_EXERCISE DIRECTIONS_
Return the line containing "Within ML-DFT-r2SCAN, MoNi3" and all lines after it exactly; stop at the end of the material.

RECORD EXCERPTS START

Within ML-DFT-r2SCAN, HfNi2Si2/ZnTe(001) is found to have an interface energy of 1.18 J/m².
WSi2/4H-SiC(000-1) was studied in ML-DFT-r2SCAN, where its interface energy equals 2.47 J/m².
Within ML-DFT-r2SCAN, MoNi3 on β-Ga2O3(001) is found to have an interface energy of 2.09 J/m².
Within ML-DFT-r2SCAN, YRh2/ZnO(10-10) is found to have an interface energy of -1.49 J/m².
Ru/BeTe(110) was studied in ML-DFT-r2SCAN, where its interface energy equals 1.72 J/m².
PdSn4/ZnO(0001) was studied in ML-DFT-r2SCAN, where its interface energy equals 0.85 J/m².
HfAl3/6H-SiC(000-1) was studied in ML-DFT-r2SCAN, where its interface energy equals 1.82 J/m².
Within ML-DFT-r2SCAN, ZrRu2/AlGaSb2(001) is found to have an interface energy of 0.46 J/m².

RECORD EXCERPTS END

_ANSWER TO THE PROBLEM_
Within ML-DFT-r2SCAN, MoNi3 on β-Ga2O3(001) is found to have an interface energy of 2.09 J/m².
Within ML-DFT-r2SCAN, YRh2/ZnO(10-10) is found to have an interface energy of -1.49 J/m².
Ru/BeTe(110) was studied in ML-DFT-r2SCAN, where its interface energy equals 1.72 J/m².
PdSn4/ZnO(0001) was studied in ML-DFT-r2SCAN, where its interface energy equals 0.85 J/m².
HfAl3/6H-SiC(000-1) was studied in ML-DFT-r2SCAN, where its interface energy equals 1.82 J/m².
Within ML-DFT-r2SCAN, ZrRu2/AlGaSb2(001) is found to have an interface energy of 0.46 J/m².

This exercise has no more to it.